Exercise directions:
Set down, word for word, the stretch of lines from the one containing "intermetallic MoAl &" to the end of the records below.

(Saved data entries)
# # #

First-principles data

Compound & Symmetry & Case & Theory & Remark & E$_{surf}$ [J m⁻²] \\
\hline
BaCuGa2 & Cmcm & (001) surface, 7.1 Å film & GGA-PBEsol & - & 1.0 \\
Ti5Sb3 & I4/mcm & (101) surface, 4.8 Å film & MS-B86bl & doubtful: it includes the strain energy of another functional's geometry & 1.0 \\
intermetallic CaAu$_{2}$GaAl & I$\bar{4}$m2 & (1 0 0) facet, 8.3-Å-thick slab & GGA-PBEsol & - & 1.1 \\
intermetallic TaRu$_{3}$Al$_{2}$ & P4/mmm & (1 1 0) facet, 6.5-Å-thick slab & HSE & doubtful: it includes the strain energy of another functional's geometry & 2.8 \\
molybdenum disilicide (MoSi$_{2}$) & Pnma & (0 0 1) facet, 16.7-Å-thick slab & BLYP & doubtful: it includes the strain energy of another functional's geometry & 2.1 \\
CGeSi$_{3}$ & R$\bar{3}$m & (11$\bar{2}$0) facet, 7.2-Å-thick slab & r²SCAN+SOC & doubtful: it includes the strain energy of another functional's geometry & 1.2 \\
intermetallic ScPd$_{2}$Cu & I4/mmm & (1 0 0) facet, 10.1-Å-thick slab & HSEsol & doubtful: it includes the strain energy of another functional's geometry & 1.8 \\
intermetallic Mg$_{4}$Pt$_{2}$PdAg & R$\bar{3}$m & (11$\bar{2}$0) facet, 4.5-Å-thick slab & GGA-PBEsol & - & 1.2 \\
intermetallic V$_{8}$W & I4/mmm & (1 0 0) facet, 8.9-Å-thick slab & SG4 & doubtful: it includes the strain energy of another functional's geometry & 2.9 \\
AgLaSeTe & R$\bar{3}$m & (11$\bar{2}$0) facet, 9.5-Å-thick slab & HSE & - & 0.4 \\
intermetallic Ti$_{2}$CoCu & Fm$\bar{3}$m & (1 1 0) facet, 6.3-Å-thick slab & PET-OMat-S (machine-learned potential) & - & 1.6 \\
LaAuAs & P3m1 & (11-20) surface, 6.6 Å film & PET-OMAD-S (machine-learned potential) & - & 0.8 \\
intermetallic Co$_{4}$Cu & I4/m & (1 1 0) facet, 11.7-Å-thick slab & GGA-PBEsol & - & 3.0 \\
La2Y3 & R-3m & (10-11) surface, 9.3 Å film & PET-OMAD-S (machine-learned potential) & - & 0.8 \\
VNbO$_{4}$ (vanadium niobium oxide) & I4$_{1}$/a & (0 0 1) facet, 10.1-Å-thick slab & r²SCAN & doubtful: the cells may differ in a second way, such as a distortion that only some of them made, so their differences needn't come from the stated change & 0.4 \\
Fe$_{6}$AlSi$_{5}$ (iron aluminum silicide) & Immm & (0 0 1) facet, 5.8-Å-thick slab & GGA-PBEsol & - & 2.3 \\
intermetallic Ag$_{2}$ZnIn & I4/mmm & (1 0 0) facet, 6.2-Å-thick slab & GAM & doubtful: it includes the strain energy of another functional's geometry & 0.7 \\
intermetallic MgPd$_{2}$Ag$_{6}$ & C2/m & (0 0 1) facet, 6.0-Å-thick slab & BLYP & doubtful: it includes the strain energy of another functional's geometry & 0.6 \\
intermetallic VMn$_{2}$Zn & P4/mmm & (1 1 0) facet, 8.2-Å-thick slab & GGA-PBEsol & doubtful & 2.5 \\
intermetallic MgTiAu$_{4}$ & Cmmm & (0 1 0) facet, 8.6-Å-thick slab & MS-PBEl & doubtful: it includes the strain energy of another functional's geometry & 1.7 \\
Ti3CuZn2 & P4/mmm & (110) surface, 5.9 Å film & HSE03 & doubtful: it includes the strain energy of another functional's geometry & 1.8 \\
intermetallic BaIr$_{2}$In$_{5}$ & Immm & (1 0 0) facet, 10.9-Å-thick slab & r²SCAN & - & 0.9 \\
intermetallic MoAl & Fd$\bar{3}$m & (0 0 1) facet, 7.7-Å-thick slab & r²SCAN & - & 2.5 \\
ThIrSi$_{3}$ (thorium iridium silicide) & I4mm & (1 0 0) facet, 8.5-Å-thick slab & GGA-PBEsol & - & 1.5 \\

# # #

Task answer:
intermetallic MoAl & Fd$\bar{3}$m & (0 0 1) facet, 7.7-Å-thick slab & r²SCAN & - & 2.5 \\
ThIrSi$_{3}$ (thorium iridium silicide) & I4mm & (1 0 0) facet, 8.5-Å-thick slab & GGA-PBEsol & - & 1.5 \\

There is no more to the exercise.